*TASK TO COMPLETE*
When the line with "Cs3Bi0.52Sb1.48I9: 1.88, 14.3, -1.0, 110, 12.5" appears below, start repeating lines exactly, and keep going through the line with "K2LaS7Zr2: 1.97, 24.6, -1.9, 261, 40.3"; add nothing outside that span.

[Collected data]
# # # # #
Predictions of a model fitted to DFT (not simulated directly).

Q: What does ML-r2SCAN meta-GGA give for Ca2V4SnSi3 (P-4m2)?
A: The energy of the lowest-lying plasmon is 16.3 eV.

Approximate values from a learned model for known or invented materials (not first-principles results).

Rh2B in I4/mcm, neutral rhodium monovacancy, μ_Rh at the Rh-rich limit; ML-r2SCAN; defect formation energy: 1.58 eV
Sr2MgWO6 in I4/m, gadolinium-on-magnesium substitution, in the growth environment that most promotes this defect; ML-r²SCAN with HSE06 band edges (remark: further charges may be stable); defect formation energy E^f for a mid-gap Fermi level: -1.00 eV
La5InAl2 in I4/mcm; ML-r2SCAN; ωp: 1.83 eV
amorphous B40O7Si53 (2.531 g/cc); ML-r²SCAN+rVV10 (remark: a learned potential made the glass); formation energy: 0.03 eV per atom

Estimates, from a fitted model

# ML-estimated band gap [eV]; ML-estimated static relative permittivity; ML-estimated enthalpy of formation ΔH_f [eV atom⁻¹]; ML-estimated Debye temperature [kelvins]; ML-estimated bulk modulus [GPa]
Ti1.3Sn0.7Se3O12: 3.42, 19.7, -1.4, 350, 39.7
BaCsNb3O10Sr: 3.36, 63, -3.0, 377, 87
GaNdO8V2: 3.02, 12.4, -2.7, 418, 110
RbCs2AsS3.9Se0.1 (I-42m): 2.79, 7.2, -1.1, 146, 16.5
Cs3Bi0.52Sb1.48I9: 1.88, 14.3, -1.0, 110, 12.5
YCo2O4: 1.64, 11.7, -2.3, 486, 175
Lu3Pb10Br3O13: 2.85, 19.6, -1.9, 173, 34.2
Ir0.06W0.94O3 (Pm-3m): 2.40, 72, -2.1, 414, 172
Nb0.66Ta0.34BO4: 4.37, 16.0, -2.9, 736, 273
Rb2Te2HgCl4: 2.42, 11.8, -1.2, 141, 15.8
Te0.99Se0.01: 0.35, 40.1, -0.02, 152, 19.3
Cr2CsO8Sb: 1.89, 8.2, -1.8, 245, 25.0
MnZnGe6H6O6: 2.53, 8.3, -0.9, 293, 38.1
BrDyO0.4S0.6: 3.76, 11.0, -2.7, 200, 35.4
B2BaSe4: 2.85, 9.7, -0.9, 199, 27.6
K2LaS7Zr2: 1.97, 24.6, -1.9, 261, 40.3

Neural-network predictions for materials that may not exist:

Cs2Cu2SnSe4 (space group P42/mcm) | ML-r2SCAN+rVV10 | elastic constant C33 51 GPa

# Surrogate-model predictions for possibly hypothetical materials

Calculations on rhombohedral Dy4Co14Sn5Ge4B6 [R3] with ML-r2SCAN yield a plasma frequency of 1.57 eV.
Calculations on orthorhombic Zr2YSn4 [Amm2] with ML-r2SCAN yield a plasma frequency of 2.87 eV.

Formula; Symmetry; Method; Result
Ca2TiMoO6; R3; ML-r2SCAN+U; gap slope with pressure -7 meV/GPa
Ba2MnBi3AsI; No. 164; ML-r2SCAN+rVV10; predicted band gap with spin-orbit coupling 0.01 eV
Within ML-r2SCAN+rVV10 with HSE06 band edges, In(101) in contact with β-gallia-structured Ga$_{2}$O$_{3}$(010) is found to have an electron injection barrier of 0.99 eV.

Predictions of a model fitted to DFT for real and hypothetical materials (not calculations):

Zr3NbV8 (R3m); ML-r2SCAN; ħω_p 2.60 eV
amorphous Al31Hf29Sr29Ge11 oxide; ML-r2SCAN+rVV10 (remark: a learned potential made the glass); Young's modulus E 94 GPa
tin (Sn) (#141), dilute Fe impurity; ML-r2SCAN; solution energy relative to the elemental solute 1.41 eV
TiPuO₄ (#65), paired Pu-on-Ti and Ti-on-Pu antisites, charge: 0; ML-r2SCAN; antisite pair formation energy (nearby sites) 1.45 eV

At the ML-DFT (r2SCAN) level, a neutral vacancy on the Ca sublattice in calcium tantalum germanide CaTaGe3 [Cmmm, No. 65] (at the Ca-rich extreme) shows a formation energy of 2.70 eV.
According to ML-r2SCAN+rVV10 with HSE06 band edges, a cubic ScAl3(100)/trigonal CaMg2Sb2(10-11) Schottky contact (remark: this method failed a lab check) has an electron barrier of 0.51 eV.
According to ML-hybrid DFT (HSE06), P on the S site in cadmium monosulfide (CdS) [P63mc, No. 186] (remark: further charges may be stable) has a transition level above valence band (0/-1) of 0.93 eV.
According to ML-DFT (r2SCAN), arsenic dissolved at low concentration in elemental gallium (Ga) [P63/mmc, No. 194] has a heat of solution from its element of 0.44 eV.
According to ML-DFT (r2SCAN), the (201) surface of intermetallic Rh2Au5Ga [Pbam, No. 55] has a work function of 5.07 eV.
At the ML-r2SCAN+rVV10 level, Fm-3m Rb2SnCl6(111) on Fm-3m HfO2(110) (remark: this method failed a lab check) shows a work of separation of 0.47 J/m².
At the ML-DFT (r2SCAN) level, the (120) surface of lithium ruthenium niobium oxide Li2RuNbO6 [P2/c, No. 13] shows a surface energy of 0.98 J/m².
According to ML-DFT (r2SCAN), the (112) surface of intermetallic HfTiNi2 [I4/mmm, No. 139] has a surface energy of 1.86 J/m².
# # # # #
*EXERCISE RESULT*
Cs3Bi0.52Sb1.48I9: 1.88, 14.3, -1.0, 110, 12.5
YCo2O4: 1.64, 11.7, -2.3, 486, 175
Lu3Pb10Br3O13: 2.85, 19.6, -1.9, 173, 34.2
Ir0.06W0.94O3 (Pm-3m): 2.40, 72, -2.1, 414, 172
Nb0.66Ta0.34BO4: 4.37, 16.0, -2.9, 736, 273
Rb2Te2HgCl4: 2.42, 11.8, -1.2, 141, 15.8
Te0.99Se0.01: 0.35, 40.1, -0.02, 152, 19.3
Cr2CsO8Sb: 1.89, 8.2, -1.8, 245, 25.0
MnZnGe6H6O6: 2.53, 8.3, -0.9, 293, 38.1
BrDyO0.4S0.6: 3.76, 11.0, -2.7, 200, 35.4
B2BaSe4: 2.85, 9.7, -0.9, 199, 27.6
K2LaS7Zr2: 1.97, 24.6, -1.9, 261, 40.3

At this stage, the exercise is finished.